Task =>
Please return, with no alterations, the lines below from the very first through the one that contains "Na3 0.00013 0.00031 0.00011".

(Collected data)
· · · ·

O6 -0.00109 -0.00029 0.00039
O7 -0.00015 -0.00246 -0.00149
O8 0.00020 0.00007 0.00000
O9 0.00206 -0.00240 -0.00248
O10 -0.00099 0.00092 0.00127
O11 0.00076 0.00081 0.00141
O12 0.00172 -0.00024 0.00142
O13 -0.00631 0.00092 -0.00338
O14 0.00242 -0.00012 0.00089
O15 -0.00029 0.00007 -0.00015
O16 0.01283 -0.00135 -0.00423
O17 0.00221 -0.00070 0.00038
O18 0.00293 0.00174 -0.00274
O19 0.00060 0.00068 -0.00035
O20 -0.00111 -0.00235 0.00036
O21 -0.00494 -0.00349 0.00057
O22 -0.00078 -0.00096 -0.00008
O23 -0.00102 0.00077 -0.00012
O24 -0.00698 0.00587 0.00588
Na1 0.00031 0.00359 0.00388
Na2 -0.00027 0.00055 0.00079
Na3 0.00013 0.00031 0.00011
P1 -0.00363 0.00190 0.00235
V1 -0.00172 0.00009 0.00034
V2 -0.00217 -0.00196 0.00045
As1 0.00384 0.00122 0.00081
Nb1 0.00185 0.00010 0.00057
Nb2 0.03689 -0.00076 0.00027
Cs1 0.00138 0.00208 -0.00281
Cs2 -0.00067 0.00001 -0.00082
Cs3 0.00095 -0.00519 0.00588
Cs4 0.00121 -0.00455 -0.00445
Cs5 0.00037 -0.00033 -0.00025
Cs6 0.00202 0.00052 -0.00085
Cs7 -0.00057 0.00016 0.00008
Cs8 -0.00109 0.00029 -0.00024
Cs9 0.00312 0.00414 0.00199
Cs10 0.00128 -0.00262 -0.00252
Cs11 0.00239 -0.00310 0.00428
Cs12 0.00073 0.00207 -0.00121
Cs13 -0.05083 0.00208 -0.00209
Cs14 -0.00002 0.00031 0.00003
Cs15 0.00189 -0.00071 -0.00029

Cs13 moved by -0.01500 -0.00001 0.00000
O1 -0.00489 -0.00152 -0.00188
O2 -0.00081 0.00038 -0.00053
O3 0.00057 -0.00057 -0.00061
O4 -0.00120 0.00306 -0.00096
O5 0.00018 -0.00004 0.00008
O6 0.00028 -0.00044 -0.00067
O7 0.00034 -0.00267 -0.00121
O8 -0.00093 -0.00030 -0.00006
O9 -0.00248 0.00007 -0.00222
O10 0.00192 0.00099 0.00244
O11 0.00085 0.00095 0.00193
O12 -0.00153 0.00029 0.00237
O13 0.00430 -0.00003 -0.00158
O14 -0.00168 -0.00058 0.00407
O15 -0.00230 0.00060 -0.00166
O16 -0.00852 0.00214 0.00403
O17 -0.00004 -0.00031 -0.00057
O18 -0.00276 0.00119 0.00185
O19 -0.00046 0.00005 -0.00002
O20 -0.00080 -0.00222 0.00078
O21 0.00531 -0.00094 0.00007
O22 -0.00035 -0.00068 0.00088
O23 -0.00023 0.00033 0.00070
O24 0.00388 -0.00073 -0.00135
Na1 0.00008 -0.00463 -0.00382
Na2 -0.00034 0.00053 0.00041
Na3 0.00011 0.00032 -0.00026
P1 0.00625 -0.00258 0.00003
V1 0.00081 0.00090 -0.00242
V2 0.00116 -0.00085 -0.00015
As1 0.00153 0.00156 0.00002
Nb1 0.00000 0.00039 -0.00020
Nb2 -0.03745 0.00030 0.00027
Cs1 0.00099 -0.00164 0.00332
Cs2 -0.00064 0.00005 -0.00068
Cs3 -0.00073 0.00654 -0.00575
Cs4 -0.00165 0.00395 0.00627
Cs5 0.00041 -0.00033 -0.00006
Cs6 -0.00076 -0.00032 -0.00069
Cs7 -0.00020 0.00013 -0.00015
Cs8 -0.00057 0.00037 -0.00044
Cs9 -0.00281 -0.00409 -0.00301
Cs10 -0.00206 0.00258 0.00343
Cs11 -0.00283 0.00439 -0.00413
Cs12 -0.00082 -0.00149 0.00224
Cs13 0.05105 -0.00465 0.00161
Cs14 -0.00081 0.00033 -0.00006
Cs15 0.00069 -0.00090 -0.00164

Cs13 moved by 0.00045 0.01499 -0.00001
O1 -0.00151 -0.00697 -0.00154
O2 -0.00148 -0.00040 -0.00007
O3 -0.00028 -0.00154 -0.00159
O4 0.00047 -0.00432 -0.00049
O5 0.00004 -0.00012 -0.00009
O6 -0.00032 -0.00097 -0.00030
O7 0.00017 -0.00293 -0.00126
O8 -0.00072 0.00142 0.00073
O9 0.00240 0.00584 -0.00310
O10 0.00025 -0.00065 0.00149
O11 0.00058 0.00082 0.00124
O12 0.00036 -0.00585 0.00068
O13 -0.00144 0.00245 -0.00273
O14 0.00043 0.00172 0.00011
O15 -0.00098 0.00078 -0.00107
O16 -0.00105 0.00185 0.00017
O17 0.00142 0.00009 -0.00027
O18 0.00084 0.00463 -0.00101
O19 0.00000 0.00184 0.00046
O20 -0.00100 -0.00247 0.00047
O21 0.00257 -0.00003 0.00026
O22 -0.00077 -0.00086 -0.00003
O23 -0.00033 -0.00004 0.00069
O24 -0.00287 0.00616 0.00383
Na1 0.00423 0.00384 0.00646
Na2 -0.00023 0.00050 0.00066
Na3 0.00021 0.00025 -0.00008
P1 0.00019 0.02531 0.00184
V1 -0.00096 -0.00126 0.00045
V2 -0.00114 -0.00346 0.00158
As1 0.00246 0.00227 0.00083
Nb1 0.00097 0.00108 0.00051
Nb2 0.00179 -0.00650 -0.00058
Cs1 0.00301 0.00154 -0.00402
Cs2 -0.00073 0.00001 -0.00068
Cs3 -0.00506 0.00782 -0.00943
Cs4 -0.00503 0.00377 0.00825
Cs5 0.00033 -0.00035 -0.00011
Cs6 0.00125 0.00202 -0.00082
Cs7 -0.00040 0.00044 0.00003
Cs8 -0.00075 0.00066 -0.00013
Cs9 0.00464 0.00328 0.00210
Cs10 -0.00273 0.00079 0.00280
Cs11 -0.00371 0.00195 -0.00375
Cs12 0.00117 0.00163 -0.00107
Cs13 0.00285 -0.04481 -0.00068
Cs14 -0.00040 -0.00009 0.00004
Cs15 0.00133 -0.00121 -0.00073

Cs13 moved by -0.00045 -0.01499 0.00001
O1 -0.00351 0.00487 -0.00160
O2 -0.00137 0.00108 -0.00011
O3 -0.00036 0.00069 -0.00070
O4 0.00211 0.01051 -0.00160
O5 0.00018 0.00010 0.00005
O6 -0.00048 0.00023 0.00002
O7 0.00002 -0.00220 -0.00144
O8 -0.00002 -0.00164 -0.00079
O9 -0.00297 -0.00935 -0.00151
O10 0.00069 0.00255 0.00222
O11 0.00104 0.00093 0.00210
O12 -0.00021 0.00594 0.00324
O13 -0.00050 -0.00160 -0.00209
O14 0.00029 -0.00241 0.00482
O15 -0.00163 -0.00011 -0.00076
O16 0.00375 -0.00100 -0.00017
O17 0.00075 -0.00110 0.00008
O18 -0.00066 -0.00170 0.00008
O19 0.00013 -0.00110 -0.00083
O20 -0.00091 -0.00210 0.00067
O21 -0.00214 -0.00422 0.00039
O22 -0.00036 -0.00077 0.00082
O23 -0.00092 0.00113 -0.00012
O24 0.00005 -0.00101 0.00075
Na1 -0.00398 -0.00487 -0.00651
Na2 -0.00038 0.00057 0.00055
Na3 0.00003 0.00038 -0.00008
P1 0.00260 -0.02616 0.00043
V1 0.00004 0.00226 -0.00252
V2 0.00016 0.00063 -0.00127
As1 0.00290 0.00051 0.00000
Nb1 0.00086 -0.00058 -0.00013
Nb2 -0.00242 0.00596 0.00103
Cs1 -0.00071 -0.00109 0.00460
Cs2 -0.00058 0.00006 -0.00082
Cs3 0.00509 -0.00641 0.00937
Cs4 0.00446 -0.00438 -0.00632
Cs5 0.00046 -0.00030 -0.00019
Cs6 -0.00001 -0.00181 -0.00072
Cs7 -0.00037 -0.00014 -0.00010
Cs8 -0.00090 0.00000 -0.00056
Cs9 -0.00426 -0.00331 -0.00312
Cs10 0.00200 -0.00074 -0.00184
Cs11 0.00332 -0.00056 0.00386
Cs12 -0.00122 -0.00111 0.00212
Cs13 -0.00085 0.04297 -0.00001
Cs14 -0.00043 0.00072 -0.00009
Cs15 0.00125 -0.00039 -0.00118

Cs13 moved by 0.00408 0.00006 0.01444
O1 -0.00186 -0.00109 0.00090
O2 -0.00132 0.00041 -0.00127
O3 -0.00086 -0.00047 -0.00201
O4 0.00177 0.00209 0.00206
O5 0.00030 0.00050 -0.00149
O6 -0.00051 -0.00039 -0.00098
O7 0.00001 -0.00292 -0.00265
O8 -0.00021 0.00252 -0.00138
O9 0.00030 -0.00143 0.00017
O10 -0.00016 0.00084 0.00034
O11 -0.00099 -0.00039 -0.00271
O12 0.00071 -0.00057 0.00527
O13 -0.00018 -0.00046 0.00113
O14 0.00128 0.00036 -0.00299
O15 0.00190 -0.00020 -0.00203
O16 0.00052 0.00022 0.00122
O17 0.00294 -0.00078 -0.00158
O18 0.00322 0.00431 -0.00130
O19 -0.00001 0.00188 -0.00148
O20 -0.00097 -0.00224 -0.00087
O21 -0.00131 -0.00229 0.00282
O22 -0.00219 -0.00192 -0.00332
O23 -0.00090 0.00069 -0.00095
O24 -0.00415 0.00524 0.00787
Na1 0.00341 0.00608 0.00278
Na2 0.00020 0.00053 0.00206
Na3 0.00069 0.00010 0.00141
P1 0.00081 0.00040 -0.00408
V1 -0.00172 -0.00082 0.00679
V2 -0.00421 -0.00417 0.01088
As1 0.00285 0.00118 0.00220
Nb1 0.00056 0.00010 0.00277
Nb2 0.01007 -0.00120 -0.00747
Cs1 -0.00100 -0.00221 0.00212
Cs2 -0.00109 -0.00005 0.00082
Cs3 0.00534 -0.00981 0.00676
Cs4 -0.00512 0.00524 0.00479
Cs5 0.00002 -0.00017 0.00146
Cs6 0.00101 0.00028 -0.00227
Cs7 -0.00036 0.00023 0.00100
Cs8 -0.00090 0.00042 0.00058
Cs9 0.00393 0.00413 -0.00008
Cs10 -0.00241 0.00174 -0.00001
Cs11 0.00444 -0.00398 0.00283
Cs12 -0.00105 -0.00073 -0.00016
Cs13 -0.01466 -0.00090 -0.03131
Cs14 -0.00025 0.00031 0.00104
Cs15 0.00215 -0.00071 0.00032

Cs13 moved by -0.00408 -0.00006 -0.01444
O1 -0.00304 -0.00105 -0.00405
O2 -0.00153 0.00026 0.00110
O3 0.00022 -0.00038 -0.00031
O4 0.00076 0.00373 -0.00415
O5 -0.00008 -0.00054 0.00147
O6 -0.00029 -0.00034 0.00068
O7 0.00018 -0.00220 -0.00003
O8 -0.00053 -0.00280 0.00133
O9 -0.00072 -0.00088 -0.00487
O10 0.00110 0.00107 0.00340
O11 0.00263 0.00217 0.00610
O12 -0.00055 0.00062 -0.00150
O13 -0.00179 0.00132 -0.00597
O14 -0.00051 -0.00104 0.00805
O15 -0.00457 0.00089 0.00021
O16 0.00218 0.00061 -0.00126
O17 -0.00074 -0.00023 0.00139
O18 -0.00310 -0.00152 -0.00006
O19 0.00014 -0.00111 0.00112
O20 -0.00094 -0.00232 0.00200
O21 0.00175 -0.00203 -0.00219
O22 0.00105 0.00028 0.00411
O23 -0.00035 0.00039 0.00151
O24 0.00125 -0.00010 -0.00337
Na1 -0.00313 -0.00723 -0.00272
Na2 -0.00082 0.00054 -0.00086
Na3 -0.00045 0.00054 -0.00157
P1 0.00187 -0.00105 0.00647
V1 0.00079 0.00179 -0.00878
V2 0.00331 0.00141 -0.01080
As1 0.00251 0.00160 -0.00135
Nb1 0.00128 0.00039 -0.00242
Nb2 -0.01071 0.00069 0.00799
Cs1 0.00330 0.00262 -0.00161
Cs2 -0.00022 0.00013 -0.00232
Cs3 -0.00533 0.01145 -0.00678
Cs4 0.00455 -0.00578 -0.00298
Cs5 0.00077 -0.00049 -0.00177
Cs6 0.00026 -0.00006 0.00073
Cs7 -0.00041 0.00007 -0.00107
Cs8 -0.00076 0.00024 -0.00125
Cs9 -0.00358 -0.00410 -0.00101
Cs10 0.00166 -0.00174 0.00102
Cs11 -0.00478 0.00523 -0.00272
Cs12 0.00099 0.00128 0.00126
Cs13 0.01655 -0.00183 0.03122
Cs14 -0.00057 0.00032 -0.00110
Cs15 0.00040 -0.00090 -0.00224

Cs14 moved by 0.01500 0.00001 0.00000
O1 -0.00306 -0.00104 -0.00221
O2 0.00018 -0.00032 -0.00006
O3 -0.00046 -0.00044 -0.00099
O4 0.00058 0.00277 -0.00073
O5 0.00236 0.00114 -0.00075
O6 -0.00099 -0.00032 -0.00060
O7 0.00219 -0.00262 -0.00177
O8 -0.00005 0.00033 -0.00001
O9 -0.00078 -0.00101 -0.00195
O10 0.00172 0.00080 0.00134
O11 0.00326 0.00102 0.00383
O12 -0.00008 0.00003 0.00198
O13 0.00167 -0.00003 -0.00223
O14 -0.00477 -0.00120 0.00360
O15 -0.00015 0.00012 -0.00159
O16 0.00262 0.00046 -0.00033
O17 0.00041 0.00169 0.00065
O18 -0.00005 0.00133 -0.00002
O19 -0.00421 0.00068 -0.00035
O20 -0.00171 -0.00246 0.00105
O21 0.00050 -0.00281 0.00056
O22 -0.00540 -0.00256 -0.00235
O23 -0.00123 0.00072 0.00061
O24 -0.00175 0.00295 0.00291
Na1 0.00022 -0.00051 -0.00010
Na2 0.00265 0.00563 -0.00442
Na3 0.00038 -0.00193 -0.00424
P1 0.00241 -0.00038 0.00115
V1 0.03107 0.00059 -0.00099
V2 -0.00227 -0.00206 -0.00097
As1 0.00364 0.00139 0.00014
Nb1 -0.00336 0.00090 0.00139
Nb2 -0.00168 0.00034 -0.00204
Cs1 0.00352 -0.00252 -0.00145
Cs2 0.00111 0.00186 0.00184
Cs3 0.00016 0.00064 -0.00012
Cs4 0.00300 0.00291 -0.00276
Cs5 0.00295 -0.00364 0.00313
Cs6 0.00033 0.00009 -0.00084
Cs7 0.00094 -0.00082 -0.00030
Cs8 -0.00111 0.00035 -0.00048
Cs9 0.00046 -0.00217 0.00258
Cs10 -0.00045 -0.00001 0.00055
Cs11 0.00095 0.00452 0.00439
Cs12 -0.00011 0.00029 0.00063
Cs13 0.00118 -0.00128 -0.00029
Cs14 -0.03845 -0.00274 0.00396
Cs15 0.00165 -0.00075 -0.00133

Cs14 moved by -0.01500 -0.00001 0.00000
O1 -0.00188 -0.00109 -0.00094
O2 -0.00296 0.00099 -0.00011
O3 -0.00018 -0.00041 -0.00132
O4 0.00195 0.00308 -0.00134
O5 -0.00213 -0.00118 0.00069
O6 0.00019 -0.00041 0.00030
O7 -0.00199 -0.00252 -0.00094
O8 -0.00068 -0.00058 -0.00005
O9 0.00034 -0.00133 -0.00274
O10 -0.00078 0.00112 0.00234
O11 -0.00164 0.00076 -0.00042
O12 0.00025 0.00003 0.00185
O13 -0.00361 0.00090 -0.00270
O14 0.00534 0.00049 0.00137
O15 -0.00245 0.00056 -0.00024
O16 0.00007 0.00037 0.00030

· · · ·

Answer section =>
O6 -0.00109 -0.00029 0.00039
O7 -0.00015 -0.00246 -0.00149
O8 0.00020 0.00007 0.00000
O9 0.00206 -0.00240 -0.00248
O10 -0.00099 0.00092 0.00127
O11 0.00076 0.00081 0.00141
O12 0.00172 -0.00024 0.00142
O13 -0.00631 0.00092 -0.00338
O14 0.00242 -0.00012 0.00089
O15 -0.00029 0.00007 -0.00015
O16 0.01283 -0.00135 -0.00423
O17 0.00221 -0.00070 0.00038
O18 0.00293 0.00174 -0.00274
O19 0.00060 0.00068 -0.00035
O20 -0.00111 -0.00235 0.00036
O21 -0.00494 -0.00349 0.00057
O22 -0.00078 -0.00096 -0.00008
O23 -0.00102 0.00077 -0.00012
O24 -0.00698 0.00587 0.00588
Na1 0.00031 0.00359 0.00388
Na2 -0.00027 0.00055 0.00079
Na3 0.00013 0.00031 0.00011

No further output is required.